**Assignment:** Among the entries that follow, the required portion opens with the line containing "Task: estimate the HSE06-D3(BJ)//r2SCAN+rVV10" and closes with the line containing "Answer: E$_a$,rev 0.45 eV". Give that portion again exactly, and nothing else.

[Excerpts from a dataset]
Calculated properties

Task: estimate the r2SCAN with HSE06 band edges result for Ti$_{i}$ in YAG (YAG) (remark: a lower state may be missing; less sure for a partly filled d or f shell; the host's gap may be too narrow).
Answer: transition level ε(2+/+) measured from the VBM 5.32 eV, transition level ε(2+/+) measured down from the CBM 0.93 eV, transition level ε(+/0) measured from the VBM 5.56 eV and donor ionization energy (+/0) 0.69 eV

Q: What does ωB97X-D3(BJ) give for gaseous NbEtCl4⁻ (doublet, anion of: tetrachloro(ethyl)niobium)?
A: The max. bond angle Cl-Nb-Cl is 175 degrees.

Q: What does scalar-relativistic r2SCAN give for a two-atom system of uncharged Li and Hf in free space (lowest electronic state found, relative to the separate atoms) (remark: not checked against measurements; lacks spin-orbit coupling, which matters here)?
A: The two-body interaction energy at 2.2 Å separation is -0.087 eV and the two-body interaction energy at 2.4 Å separation is -0.357 eV.

Q: What does r2SCAN+rVV10 give for Ta(NtBu)(NEtMe)3 adsorbed on bare Cu(111) (coverage 0.67 per nm², intact)?
A: The adsorbate charge state from Bader charge analysis (net charge, electron gain negative) is 0.03 e and the change in work function on adsorption (ΔΦ) is -1.30 eV.

Q: What does ωB97X-D3(BJ) give for the product complex of the gas-phase reaction Hf(N(CH3)2)4 + cyclo[NHSiH2NHSiH2] → Hf(cyclo[NSiH2NHSiH2])(N(CH3)2)3 + HN(CH3)2 (singlet; second reactant: a molecular model of a silazane ring of two Si; surface modeled: silicon nitride)?
A: The length of the additional Hf-Si bond between the two reactants is 2.97 Å, the MBO(Hf–Si) for the additional bond between reactants 1 and 2 is 0.18, the length of the additional N-Si bond between the two reactants is 2.14 Å, the MBO(N–Si) for the additional bond between reactants 1 and 2 is 0.45 and the total Hirshfeld charge of the reactant 1 fragment is 0.40 e.

Q: What does HSE06 give for Cu on In's site in zinc-blende InP in F-43m (in its lowest form at each charge)?
A: The ΔE$_f$ (q = -1, E$_F$ = E$_{VBM}$) at a hydrostatic volume change ΔV/V$_0$ = -1.5% is -111 meV, the ΔE$_f$ (q = -1, E$_F$ = E$_{VBM}$) at a hydrostatic volume change ΔV/V$_0$ = +1.5% is 104 meV, the ΔE$_f$ at -2% biaxial strain in the (001) plane, lowest-energy defect orientation, q = -1, E$_F$ = E$_{VBM}$ is -280 meV, the ΔE$_f$ at +2% biaxial strain in the (001) plane, lowest-energy defect orientation, q = -1, E$_F$ = E$_{VBM}$ is -110 meV, the formation enthalpy change of the defect in charge state -1 with uniaxial loading along [110] to -1% strain, preferred orientation, Fermi energy at the valence-band edge is -123 meV and the formation enthalpy change of the defect in charge state -1 with uniaxial loading along [110] to +1% strain, preferred orientation, Fermi energy at the valence-band edge is -28 meV.

Q: What does HSE06 ΔSCF on r2SCAN+rVV10 geometries give for a Hf atom (in C16H41HfN4; bonded to 4 N, and to O of the surface) of reacted Hf(NEt2)4 (turned into C16H41HfN4 (with H from the slab, on O)) on am-SiO$_2$ with a surface OH concentration of 4.1 per nm² (coverage 0.34 per nm²) (remark: not checked against measurements; one small patch, and a learned potential made the glass; the surface is metastable, as it has a lower form; other products may be lower; less sure for a transition metal in a compound)?
A: The core-level Hf 4f7/2 binding-energy shift (relative to Hf bonded to 4 N in gaseous Hf(NEt2)4) is 0.58 eV.

Q: What does r2SCAN+rVV10 give for amorphous HfO2 with 6.7 OH per nm², after replacing 6.7 OH per nm² by F (1.20 nm² cell) (remark: a rebuilt layer, which a real surface needn't reach; from a provisional projection; one patch of a glass that a learned potential made)?
A: The ICOHP(F-Hf), mean for added F bonded to 2 Hf is -3.98 eV and the ICOBI-derived mean bond order of F–Hf bonds formed by added F having 2 Hf in the first coordination shell is 0.41.

Q: What does RPBE//r2SCAN+rVV10 give for the reaction 1/2 H2(g) → H(surface) on initially bare TiN(100), after adsorbing 11.2 H per nm² (0.71 nm² cell) (remark: not checked against measurements; a rebuilt layer, which a real surface needn't reach)?
A: The mean reaction energy between zero coverage and this coverage is 0.13 eV and the average reaction energy from 8.4 per nm² to this coverage is 0.17 eV.

Q: What does RPBE//rev-vdW-DF2 give for SiH3F adsorbed on Si-terminated IrSi(011) (axes b < a < c) (remark: the same calculation in rev-vdW-DF2 missed its lab check; some starts fell apart, so it may be short-lived)?
A: The binding energy to the surface (negative if bound) is 0.15 eV and the E$_{form}$ (ref. HF(g), SiH$_4$(g), H$_2$(g)) is -0.83 eV.

Task: estimate the ωB97X-D3(BJ) result for the product complex (PC) for the ligand exchange AlCl₃(g) + Al(C₂H₅)₃(g) → Al(C₂H₅)Cl₂(g) + Al(C₂H₅)₂Cl(g) (multiplicity = 1).
Answer: aluminum–chlorine distance for the bond that the reaction forms 2.31 Å and Mayer bond order (MBO) of the Al–Cl bond created during the reaction 0.60

Q: What does RPBE//rev-vdW-DF2 give for Ru(10$\bar{1}$1) bearing a layer of Ru adatoms (0.93 nm² cell) (remark: not checked against measurements)?
A: The mean formation energy per adsorbate under Ru-rich conditions (μ_Ru of the bulk solid) at 1.1 nm⁻² is 0.70 eV and the mean formation energy per adsorbate under Ru-rich conditions (μ_Ru of the bulk solid) at 15.1 nm⁻² is -0.02 eV.

Q: What does HSE06 ΔSCF on r2SCAN+rVV10 geometries give for a surface Ga atom (bonded to 3 O, and to Cl of the adsorbate; 1.9 Å below the adsorbate-free surface's top heavy atom) beside reacted BCl3 (split into BCl2 (on O and Zn) and Cl (on Ga)) on InGaZnO$_4$ (amorphous, bare surface) (coverage 0.86 per nm²) (remark: its lab check passed, but had no case like this; one small patch, and a learned potential made the glass; other products may be lower)?
A: The Ga 2p3/2 core-level shift with respect to the substrate line is 0.29 eV.

Task: estimate the HSE06-D3(BJ)//r2SCAN+rVV10 result for the etch step *TiBr + HBr(g) → *TiBr-Br + H (on 1 O) (HBr splitting its H-Br bond; once the site has reacted with 1 HBr) on bare rutile TiO2(110) (1.15 nm² cell) (remark: not checked against measurements; a barrierless path may exist; a higher saddle may lie on the way; a lower path may exist; other bonds change too; sensitive to the slab's thickness; the product isn't quite the equation's; the saddle covers only a later part of the step; the saddle covers only part of the step).
Answer: E$_a$,rev 0.45 eV

Task: estimate the HSE06 result for a near-interface Si dangling-bond defect (three C neighbors) in the polar-face SiO$_2$/4H-SiC stack after substitution of P for the undercoordinated atom (0.8 Å into the 4H-SiC from interface 1, the Si face, (0001), of 4H-SiC against SiO2) (remark: one site in one model; this method missed its lab check).
Answer: A$_{iso}$(P$\bar{3}$1) at the site of maximum spin density, q = +1 997.7 MHz

Q: What does r2SCAN+rVV10 give for the reaction MoCl5 → MoCl4* + Cl* at a full inhibitor layer of acetylacetone (enol) (bound by Hacac + OH* → C5H7O2* + H2O; 3.0 per nm²) on hydroxylated monoclinic ZrO$_2$($\bar{1}$11) facet bearing 4.5 bridging OH groups per square nanometer (1.33 nm² cell) (remark: not checked against measurements; an unconfirmed saddle)?
A: The saddle-point energy relative to the isolated reactants is 0.08 eV and the E$_{TS}$(inhibited) − E$_{TS}$(uninhibited), each at its best site is 3.01 eV.

Q: What does ωB97M-V//ωB97X-D3(BJ) give for the gas-phase dissociation HNCO⁺ → NCO + H⁺ (parent molecule: isocyanic acid) (remark: not checked against measurements)?
A: The fragmentation energy at 0 K is 6.65 eV.

Task: estimate the HSE06 result for vacancy-assisted diffusion of substitutional Sn on Ga sites in gallium nitride (path: the lowest for long-range travel within one plane, charge -2) (remark: a rival form or path lies close; not checked against measurements).
Answer: migration volume ΔV$_m$ = ∂E$_m$/∂P 1.2 Å3, slope of migration energy vs. tensile biaxial strain in the (001) plane -36 meV/%, lower limit over orientations of the slope of hopping barrier versus tensile strain, uniaxial loading along [100] -36 meV/% and max. dE_m/dε over orientations (uniaxial stress ∥ [100], tensile ε > 0) 2 meV/%

Q: What does r2SCAN give for titanium disilicide in Fddd (C54 structure, axes b < a < c, in compression along [001], other stresses relaxed) (remark: past the first instability in r2SCAN)?
A: The d(Ti–Si) of the most stretched bond at compressive strain ε$_c$ = 16% is 2.976 Å, the d(Ti–Si) of the most stretched bond at compressive strain ε$_c$ = 16.6% is 3.006 Å and the d(Ti–Si) of the most stretched bond at compressive strain ε$_c$ = 18% is 3.085 Å.

Task: estimate the rev-vdW-DF2 result for the reaction HCN* → CH* + N* on Ir(111) precovered with 3.9 C per nm² (1.03 nm² cell) (remark: this method missed its lab check on clean surfaces' barriers; the barrier may be too high, as the path starts above the reactants' lowest state; the layer rearranges into a higher form than its reference, and a lower one may exist; the search may have missed a lower arrangement of the layer).
Answer: forward barrier E$_a$,fwd, referenced to the adsorbed reactant 1.48 eV, reverse activation barrier from the separately adsorbed products 1.72 eV, E$_{TS}$ − E(gas-phase reactant) 0.45 eV and ΔΔE_TS (covered − clean, each vs. gas phase) 1.01 eV

Task: estimate the r2SCAN on r2SCAN+rVV10 geometries result for substitutional Y on the Hf site at the 90° head-to-tail (011) domain wall of orthorhombic Pca2_1 Hf$_{0.5}$Zr$_{0.5}$O$_2$ (a twin that exchanges b and c, by the operation (a,c,b), cations ordered in planes that alternate along a, charge -1, defect at (0, 0, 0) of the non-polar parent's cell, one defect per 75 Å² of wall) (remark: not checked against measurements; the periodic cell distorts the wall's potential step; a deeper place may be missing; uncorrected for its images' field, which can attract the wall).
Answer: trapping energy of the defect at the domain wall, positive if attractive 0.060 eV

Task: estimate the unimolecular rate theory on r2SCAN-D4//PBE0-D3(BJ) result for gaseous HF (10 Pa in 100 Pa of N2) (remark: the same calculation in ωB97M-V missed its lab check on main-group rates).
Answer: log10 of an upper bound on the total one-step unimolecular decomposition rate in s⁻¹ at 100 °C -70.2, log10 of an upper bound on the total one-step unimolecular decomposition rate in s⁻¹ at 200 °C -53.9, log10 of an upper bound on the total one-step unimolecular decomposition rate in s⁻¹ at 300 °C -43.3 and log10 of an upper bound on the total one-step unimolecular decomposition rate in s⁻¹ at 400 °C -35.9

Q: What does dielectric-dependent range-separated hybrid r2SCAN give for S-site Pb in free-standing 2H-MoS$_2$ single layer (remark: such values missed their lab check)?
A: The transition level ε(2+/+) measured from the VBM is -0.14 eV, the transition level ε(2+/+) measured down from the CBM is 2.89 eV, the (+2/+1) charge transition level relative to the vacuum level is -6.80 eV, the transition level ε(+/0) measured from the VBM is 0.78 eV, the donor ionization energy (+/0) is 1.97 eV and the (+1/0) charge transition level relative to the vacuum level is -5.87 eV.

Task: estimate the PBE0-D3(BJ)/SMD//B3LYP-D4 result for the aqueous cleavage of the Si-Si bond of SiH-Si under the dimer of a nine-atom cage cut from Si(100) and capped with H (a cluster model of silicon) by HF (3 further explicit waters, etchant at 1 mol/L, direct path with no adduct) (remark: this method missed its lab check; the change with temperature is unreliable; rough, as its top isn't a saddle).
Answer: log10 of the per-bond transition state theory rate in s⁻¹ at 80 °C in 1 M etchant -6.6

Q: What does r2SCAN+rVV10 give for SiMe3(NMe2) adsorbed on Si(100)-(2×1), with one H on each dimer atom (coverage 0.85 per nm², intact)?
A: The d$_{min}$(N_ads···H_surf), nonbonded is 2.29 Å.

Q: What does r2SCAN-D4//ωB97X-D3(BJ) give for the gas-phase dissociative electron attachment e⁻ + SnMe3Ph → SnMe3⁻ + Ph (remark: not checked against measurements)?
A: The 0 K thermochemical limit for the reaction is 1.58 eV.

Q: What does r2SCAN-D4//ωB97X-D3(BJ) give for gaseous MoBr5 (name: molybdenum pentabromide) (remark: not checked against measurements; a ground state's spin is unsure)?
A: The adiabatic ionization energy is 8.48 eV.

Task: estimate the r2SCAN result for V on Nb's site at the top of the slip by 1/2[1-11] on (110) in Nb in Im-3m.
Answer: μ(V) at the nearest site to the fault plane 1.30 μB and μ(V) far from the fault 1.56 μB

Q: What does r2SCAN give for wurtzite ZnO ((0001) film at -1% biaxial strain, single domain) (remark: not checked against measurements)?
A: The 33 component of the piezoelectric stress tensor e is 1.15 C/m², the 31 component of the piezoelectric stress tensor e is -0.72 C/m², the 15 component of the piezoelectric stress tensor e is -0.54 C/m² and the thin-film piezoelectric stress constant e31,f (clamped) is -1.28 C/m².

Task: estimate the LC-ωPBE-D3(BJ)/SMD//B3LYP-D4 result for the aqueous cleavage of the P-O bond of PO(OH)2-OSi(OH)3 (a cluster model of phosphosilicate glass) by HF with H3O⁺ (3 further explicit waters, etchant at 1 mol/L, its parts already together, associative path) (remark: this method missed its lab check).
Answer: ΔG of the reactant complex vs. separated reactants (25 °C) 9.4 kJ mol⁻¹, ΔG$_{TS1}$ referenced to the separate reactants (P–F bond making and H transfer, T = 25 °C) 81.2 kJ mol⁻¹, Gibbs free energy at 25 °C of adduct intermediate Int1 referenced to the infinitely separated reactants 53.5 kJ mol⁻¹, relative free energy of the second transition structure (H transfer) at 25 °C, with the sum of the isolated reactants set to zero 83.4 kJ mol⁻¹, ΔG(IM2) relative to isolated reactants (adduct, T = 25 °C) 82.6 kJ mol⁻¹ and Gibbs energy of the third activated complex (breaking of the P-O bond and transfer of H) minus that of the separated reactants at 25 °C 101.1 kJ mol⁻¹

Task: estimate the LC-ωPBE-D3(BJ)/SMD//B3LYP-D4 result for the reaction H$_2$O$_2$ + GeHF(GeH$_3$)$_2$ → H$_2$O + GeF(OH)(GeH$_3$)$_2$ in aqueous solution (undissociated molecules at 1 mol/L in pure water, no explicit solvent) (remark: checked against only a few measurements).
Answer: reaction Gibbs energy Δ$_r$G at 25 °C -375.7 kJ mol⁻¹

Q: What does HSE06 give for Fe$_{W}$ in 2H-tungsten disulfide in P6$_3$/mmc (remark: a charge may not be stable; this method missed its lab check)?
A: The lowest stable charge state is -4 e.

**Solution:**
Task: estimate the HSE06-D3(BJ)//r2SCAN+rVV10 result for the etch step *TiBr + HBr(g) → *TiBr-Br + H (on 1 O) (HBr splitting its H-Br bond; once the site has reacted with 1 HBr) on bare rutile TiO2(110) (1.15 nm² cell) (remark: not checked against measurements; a barrierless path may exist; a higher saddle may lie on the way; a lower path may exist; other bonds change too; sensitive to the slab's thickness; the product isn't quite the equation's; the saddle covers only a later part of the step; the saddle covers only part of the step).
Answer: E$_a$,rev 0.45 eV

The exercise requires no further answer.